- [PROBLEM DESCRIPTION]: Set down exactly the first line of the entries and every line after it, through the line with "First-principles data".

Saved data entries
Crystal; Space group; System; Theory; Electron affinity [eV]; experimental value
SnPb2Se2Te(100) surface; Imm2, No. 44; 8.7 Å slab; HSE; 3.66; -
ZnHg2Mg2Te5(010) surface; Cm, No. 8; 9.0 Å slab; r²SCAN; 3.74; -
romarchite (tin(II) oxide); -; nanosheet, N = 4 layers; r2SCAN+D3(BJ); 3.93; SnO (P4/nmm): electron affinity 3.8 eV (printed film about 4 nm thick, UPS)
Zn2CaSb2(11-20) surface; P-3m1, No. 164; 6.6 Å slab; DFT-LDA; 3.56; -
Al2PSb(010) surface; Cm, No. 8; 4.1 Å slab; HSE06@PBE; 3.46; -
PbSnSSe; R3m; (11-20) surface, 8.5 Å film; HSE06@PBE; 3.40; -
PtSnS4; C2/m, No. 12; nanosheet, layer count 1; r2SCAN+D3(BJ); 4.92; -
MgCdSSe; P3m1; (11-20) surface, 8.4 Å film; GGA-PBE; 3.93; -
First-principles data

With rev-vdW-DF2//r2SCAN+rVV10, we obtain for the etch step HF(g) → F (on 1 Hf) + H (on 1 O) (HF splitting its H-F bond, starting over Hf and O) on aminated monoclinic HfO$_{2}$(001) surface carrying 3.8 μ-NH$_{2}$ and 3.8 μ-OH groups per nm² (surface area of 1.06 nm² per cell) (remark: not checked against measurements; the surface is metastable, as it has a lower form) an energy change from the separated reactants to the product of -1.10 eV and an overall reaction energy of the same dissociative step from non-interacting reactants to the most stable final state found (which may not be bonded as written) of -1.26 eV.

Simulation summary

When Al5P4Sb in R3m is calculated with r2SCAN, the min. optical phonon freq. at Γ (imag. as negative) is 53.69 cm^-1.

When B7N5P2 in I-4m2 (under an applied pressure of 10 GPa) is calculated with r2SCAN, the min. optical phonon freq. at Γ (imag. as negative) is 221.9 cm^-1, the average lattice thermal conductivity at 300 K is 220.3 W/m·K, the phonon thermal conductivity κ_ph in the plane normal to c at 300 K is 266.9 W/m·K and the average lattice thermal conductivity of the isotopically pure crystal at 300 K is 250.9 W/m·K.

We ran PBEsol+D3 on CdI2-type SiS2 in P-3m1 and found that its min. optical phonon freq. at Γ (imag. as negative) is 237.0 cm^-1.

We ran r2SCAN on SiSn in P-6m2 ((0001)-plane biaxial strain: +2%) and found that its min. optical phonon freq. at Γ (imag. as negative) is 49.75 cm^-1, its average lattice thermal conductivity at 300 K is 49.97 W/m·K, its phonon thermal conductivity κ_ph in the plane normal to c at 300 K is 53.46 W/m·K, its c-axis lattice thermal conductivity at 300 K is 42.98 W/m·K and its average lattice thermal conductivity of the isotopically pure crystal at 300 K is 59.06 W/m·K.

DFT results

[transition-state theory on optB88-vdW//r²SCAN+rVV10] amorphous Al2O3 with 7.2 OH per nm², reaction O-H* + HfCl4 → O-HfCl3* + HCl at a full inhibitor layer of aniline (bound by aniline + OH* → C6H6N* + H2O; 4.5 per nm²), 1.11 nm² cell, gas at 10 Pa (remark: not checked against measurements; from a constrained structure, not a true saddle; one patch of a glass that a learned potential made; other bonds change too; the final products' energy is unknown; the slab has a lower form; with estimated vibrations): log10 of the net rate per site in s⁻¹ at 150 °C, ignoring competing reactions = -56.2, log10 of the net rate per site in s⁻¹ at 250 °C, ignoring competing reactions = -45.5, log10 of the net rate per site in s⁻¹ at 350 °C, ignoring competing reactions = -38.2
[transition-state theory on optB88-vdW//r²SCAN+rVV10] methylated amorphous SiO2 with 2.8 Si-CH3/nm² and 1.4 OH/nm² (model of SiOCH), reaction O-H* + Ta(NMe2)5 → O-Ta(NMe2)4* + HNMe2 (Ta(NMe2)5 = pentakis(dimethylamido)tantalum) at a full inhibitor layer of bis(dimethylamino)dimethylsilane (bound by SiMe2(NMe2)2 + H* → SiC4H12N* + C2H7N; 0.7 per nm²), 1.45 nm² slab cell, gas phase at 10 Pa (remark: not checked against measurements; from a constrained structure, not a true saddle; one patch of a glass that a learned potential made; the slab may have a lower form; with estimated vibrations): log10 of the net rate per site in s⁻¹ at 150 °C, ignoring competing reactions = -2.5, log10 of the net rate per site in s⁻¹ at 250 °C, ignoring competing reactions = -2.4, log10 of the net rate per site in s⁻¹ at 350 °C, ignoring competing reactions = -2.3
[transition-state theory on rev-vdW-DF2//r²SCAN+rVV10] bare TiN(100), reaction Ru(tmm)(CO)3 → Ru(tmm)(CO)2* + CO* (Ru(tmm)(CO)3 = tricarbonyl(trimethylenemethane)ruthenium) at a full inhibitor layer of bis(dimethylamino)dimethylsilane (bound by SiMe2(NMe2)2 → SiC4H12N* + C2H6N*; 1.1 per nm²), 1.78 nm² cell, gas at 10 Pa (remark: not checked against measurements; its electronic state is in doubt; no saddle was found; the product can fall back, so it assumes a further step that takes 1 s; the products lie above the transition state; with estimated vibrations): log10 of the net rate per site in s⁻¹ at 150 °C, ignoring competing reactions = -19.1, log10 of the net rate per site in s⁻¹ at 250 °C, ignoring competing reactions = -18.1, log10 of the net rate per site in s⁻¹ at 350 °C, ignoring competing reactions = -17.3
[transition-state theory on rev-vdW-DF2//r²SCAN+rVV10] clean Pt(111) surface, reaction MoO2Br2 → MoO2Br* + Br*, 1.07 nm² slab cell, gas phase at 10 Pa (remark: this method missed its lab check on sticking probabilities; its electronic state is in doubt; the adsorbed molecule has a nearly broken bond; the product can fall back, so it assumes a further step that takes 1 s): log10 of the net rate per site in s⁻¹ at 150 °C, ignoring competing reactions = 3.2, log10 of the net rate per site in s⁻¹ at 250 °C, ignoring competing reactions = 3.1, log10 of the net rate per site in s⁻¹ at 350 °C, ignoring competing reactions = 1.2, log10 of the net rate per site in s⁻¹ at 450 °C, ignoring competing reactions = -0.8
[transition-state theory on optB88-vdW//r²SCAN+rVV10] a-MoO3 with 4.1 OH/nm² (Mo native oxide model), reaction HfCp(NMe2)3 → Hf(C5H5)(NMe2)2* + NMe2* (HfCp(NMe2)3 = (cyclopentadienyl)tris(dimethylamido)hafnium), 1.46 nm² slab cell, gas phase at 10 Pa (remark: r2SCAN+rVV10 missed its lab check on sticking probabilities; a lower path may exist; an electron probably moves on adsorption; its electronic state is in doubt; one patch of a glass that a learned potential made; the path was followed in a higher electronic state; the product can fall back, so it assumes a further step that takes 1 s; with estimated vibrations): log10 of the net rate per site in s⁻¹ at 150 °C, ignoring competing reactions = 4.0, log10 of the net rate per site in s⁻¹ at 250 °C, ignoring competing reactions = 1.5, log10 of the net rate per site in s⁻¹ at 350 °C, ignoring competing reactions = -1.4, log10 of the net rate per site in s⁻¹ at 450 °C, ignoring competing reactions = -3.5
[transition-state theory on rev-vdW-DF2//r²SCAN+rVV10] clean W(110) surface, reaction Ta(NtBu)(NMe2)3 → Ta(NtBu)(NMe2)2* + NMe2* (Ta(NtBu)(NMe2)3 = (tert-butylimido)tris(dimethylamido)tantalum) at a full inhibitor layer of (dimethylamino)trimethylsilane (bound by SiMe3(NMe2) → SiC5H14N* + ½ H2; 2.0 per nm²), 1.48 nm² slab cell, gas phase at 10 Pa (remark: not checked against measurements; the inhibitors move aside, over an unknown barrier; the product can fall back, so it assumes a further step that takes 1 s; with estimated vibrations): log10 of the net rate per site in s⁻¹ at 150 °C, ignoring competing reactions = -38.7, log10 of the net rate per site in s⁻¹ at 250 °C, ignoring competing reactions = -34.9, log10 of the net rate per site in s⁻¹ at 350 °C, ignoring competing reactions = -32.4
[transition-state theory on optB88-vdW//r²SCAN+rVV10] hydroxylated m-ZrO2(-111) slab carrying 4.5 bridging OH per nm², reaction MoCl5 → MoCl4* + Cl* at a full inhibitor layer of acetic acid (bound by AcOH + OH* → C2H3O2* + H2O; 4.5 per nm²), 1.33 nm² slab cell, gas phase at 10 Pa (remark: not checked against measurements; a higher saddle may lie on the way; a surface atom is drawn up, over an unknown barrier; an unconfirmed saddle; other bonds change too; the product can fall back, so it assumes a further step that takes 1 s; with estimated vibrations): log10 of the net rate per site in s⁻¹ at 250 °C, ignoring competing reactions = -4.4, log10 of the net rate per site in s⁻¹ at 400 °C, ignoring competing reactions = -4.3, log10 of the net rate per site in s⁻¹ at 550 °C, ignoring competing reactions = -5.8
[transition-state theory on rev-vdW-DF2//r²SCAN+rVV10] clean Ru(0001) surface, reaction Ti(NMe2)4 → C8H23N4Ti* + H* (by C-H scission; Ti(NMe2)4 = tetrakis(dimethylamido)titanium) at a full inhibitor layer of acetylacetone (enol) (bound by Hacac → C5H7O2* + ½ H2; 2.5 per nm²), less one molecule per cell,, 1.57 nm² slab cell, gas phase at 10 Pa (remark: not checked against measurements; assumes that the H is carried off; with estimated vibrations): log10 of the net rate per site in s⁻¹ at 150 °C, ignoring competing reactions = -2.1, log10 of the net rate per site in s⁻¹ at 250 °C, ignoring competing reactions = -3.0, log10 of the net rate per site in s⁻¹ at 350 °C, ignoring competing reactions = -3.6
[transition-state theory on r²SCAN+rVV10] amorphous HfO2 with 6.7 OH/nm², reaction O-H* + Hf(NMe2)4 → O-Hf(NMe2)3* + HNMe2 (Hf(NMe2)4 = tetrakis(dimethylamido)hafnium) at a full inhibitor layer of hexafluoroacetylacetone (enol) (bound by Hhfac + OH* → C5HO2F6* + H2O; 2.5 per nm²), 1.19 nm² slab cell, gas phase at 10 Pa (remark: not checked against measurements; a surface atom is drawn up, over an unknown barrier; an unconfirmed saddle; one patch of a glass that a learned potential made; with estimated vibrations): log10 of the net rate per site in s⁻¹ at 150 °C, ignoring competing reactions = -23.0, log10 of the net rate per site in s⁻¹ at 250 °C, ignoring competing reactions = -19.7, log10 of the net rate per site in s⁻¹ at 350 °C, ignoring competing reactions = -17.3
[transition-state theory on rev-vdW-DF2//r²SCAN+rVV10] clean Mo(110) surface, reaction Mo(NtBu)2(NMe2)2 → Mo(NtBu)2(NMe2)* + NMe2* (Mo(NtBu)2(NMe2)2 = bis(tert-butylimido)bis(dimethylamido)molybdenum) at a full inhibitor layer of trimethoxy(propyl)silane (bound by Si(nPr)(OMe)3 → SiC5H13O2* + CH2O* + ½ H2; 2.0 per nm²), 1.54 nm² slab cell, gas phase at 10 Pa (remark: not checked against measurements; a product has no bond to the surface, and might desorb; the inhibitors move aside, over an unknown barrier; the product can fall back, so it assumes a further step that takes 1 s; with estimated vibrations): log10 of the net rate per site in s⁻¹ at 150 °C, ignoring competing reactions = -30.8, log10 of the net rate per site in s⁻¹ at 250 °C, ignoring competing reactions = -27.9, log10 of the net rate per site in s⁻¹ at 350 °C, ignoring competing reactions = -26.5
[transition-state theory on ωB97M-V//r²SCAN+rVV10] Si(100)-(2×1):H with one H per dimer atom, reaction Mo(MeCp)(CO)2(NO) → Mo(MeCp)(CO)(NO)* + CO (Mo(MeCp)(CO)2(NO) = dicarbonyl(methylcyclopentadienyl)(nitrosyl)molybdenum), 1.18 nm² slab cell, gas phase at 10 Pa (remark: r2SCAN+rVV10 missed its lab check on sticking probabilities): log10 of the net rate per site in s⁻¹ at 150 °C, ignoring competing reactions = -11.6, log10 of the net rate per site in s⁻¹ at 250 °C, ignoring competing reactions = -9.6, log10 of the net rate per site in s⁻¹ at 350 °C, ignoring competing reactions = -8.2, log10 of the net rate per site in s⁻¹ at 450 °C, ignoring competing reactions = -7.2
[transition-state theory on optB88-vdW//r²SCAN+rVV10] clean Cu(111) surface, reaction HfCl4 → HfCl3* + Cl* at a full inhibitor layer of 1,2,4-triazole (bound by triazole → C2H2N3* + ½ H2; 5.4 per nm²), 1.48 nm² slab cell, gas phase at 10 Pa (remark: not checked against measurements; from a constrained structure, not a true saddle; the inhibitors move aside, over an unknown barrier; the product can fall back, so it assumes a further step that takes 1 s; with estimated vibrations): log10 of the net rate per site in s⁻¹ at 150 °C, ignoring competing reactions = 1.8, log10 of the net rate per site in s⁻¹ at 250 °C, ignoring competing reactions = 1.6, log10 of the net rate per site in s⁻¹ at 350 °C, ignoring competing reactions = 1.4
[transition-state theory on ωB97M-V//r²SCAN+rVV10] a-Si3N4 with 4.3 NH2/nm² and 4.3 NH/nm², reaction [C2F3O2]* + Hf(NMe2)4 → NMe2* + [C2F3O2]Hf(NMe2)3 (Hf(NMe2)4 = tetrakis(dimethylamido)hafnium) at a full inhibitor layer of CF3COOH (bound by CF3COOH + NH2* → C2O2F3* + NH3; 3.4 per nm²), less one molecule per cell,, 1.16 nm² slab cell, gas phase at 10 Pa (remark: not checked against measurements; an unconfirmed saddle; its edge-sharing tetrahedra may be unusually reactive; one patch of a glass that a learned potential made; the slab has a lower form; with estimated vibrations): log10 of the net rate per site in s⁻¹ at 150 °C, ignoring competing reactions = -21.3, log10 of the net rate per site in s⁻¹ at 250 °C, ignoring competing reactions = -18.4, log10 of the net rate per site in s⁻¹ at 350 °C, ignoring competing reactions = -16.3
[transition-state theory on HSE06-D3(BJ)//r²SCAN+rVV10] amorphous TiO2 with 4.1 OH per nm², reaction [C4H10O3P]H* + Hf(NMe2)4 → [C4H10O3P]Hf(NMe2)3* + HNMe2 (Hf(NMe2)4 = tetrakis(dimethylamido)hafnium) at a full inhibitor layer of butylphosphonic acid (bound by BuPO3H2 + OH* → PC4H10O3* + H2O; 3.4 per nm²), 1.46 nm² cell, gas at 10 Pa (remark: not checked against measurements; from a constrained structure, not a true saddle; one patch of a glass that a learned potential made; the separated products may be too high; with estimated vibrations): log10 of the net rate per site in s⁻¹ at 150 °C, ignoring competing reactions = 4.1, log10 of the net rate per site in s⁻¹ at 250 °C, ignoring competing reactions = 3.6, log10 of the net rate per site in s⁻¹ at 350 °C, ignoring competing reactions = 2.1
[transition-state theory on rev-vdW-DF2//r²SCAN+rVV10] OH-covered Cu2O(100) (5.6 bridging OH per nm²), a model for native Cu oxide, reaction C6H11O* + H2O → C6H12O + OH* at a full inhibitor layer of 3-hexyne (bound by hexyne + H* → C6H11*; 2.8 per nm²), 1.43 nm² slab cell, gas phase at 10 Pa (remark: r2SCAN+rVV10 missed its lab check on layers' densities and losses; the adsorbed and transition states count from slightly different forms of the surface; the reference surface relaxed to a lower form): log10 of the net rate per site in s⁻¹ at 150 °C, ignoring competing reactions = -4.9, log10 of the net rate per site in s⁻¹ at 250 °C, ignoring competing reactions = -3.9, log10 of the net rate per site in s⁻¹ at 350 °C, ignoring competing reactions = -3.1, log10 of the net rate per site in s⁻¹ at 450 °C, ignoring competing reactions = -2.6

- [WRITTEN ANSWER]:
Crystal; Space group; System; Theory; Electron affinity [eV]; experimental value
SnPb2Se2Te(100) surface; Imm2, No. 44; 8.7 Å slab; HSE; 3.66; -
ZnHg2Mg2Te5(010) surface; Cm, No. 8; 9.0 Å slab; r²SCAN; 3.74; -
romarchite (tin(II) oxide); -; nanosheet, N = 4 layers; r2SCAN+D3(BJ); 3.93; SnO (P4/nmm): electron affinity 3.8 eV (printed film about 4 nm thick, UPS)
Zn2CaSb2(11-20) surface; P-3m1, No. 164; 6.6 Å slab; DFT-LDA; 3.56; -
Al2PSb(010) surface; Cm, No. 8; 4.1 Å slab; HSE06@PBE; 3.46; -
PbSnSSe; R3m; (11-20) surface, 8.5 Å film; HSE06@PBE; 3.40; -
PtSnS4; C2/m, No. 12; nanosheet, layer count 1; r2SCAN+D3(BJ); 4.92; -
MgCdSSe; P3m1; (11-20) surface, 8.4 Å film; GGA-PBE; 3.93; -
First-principles data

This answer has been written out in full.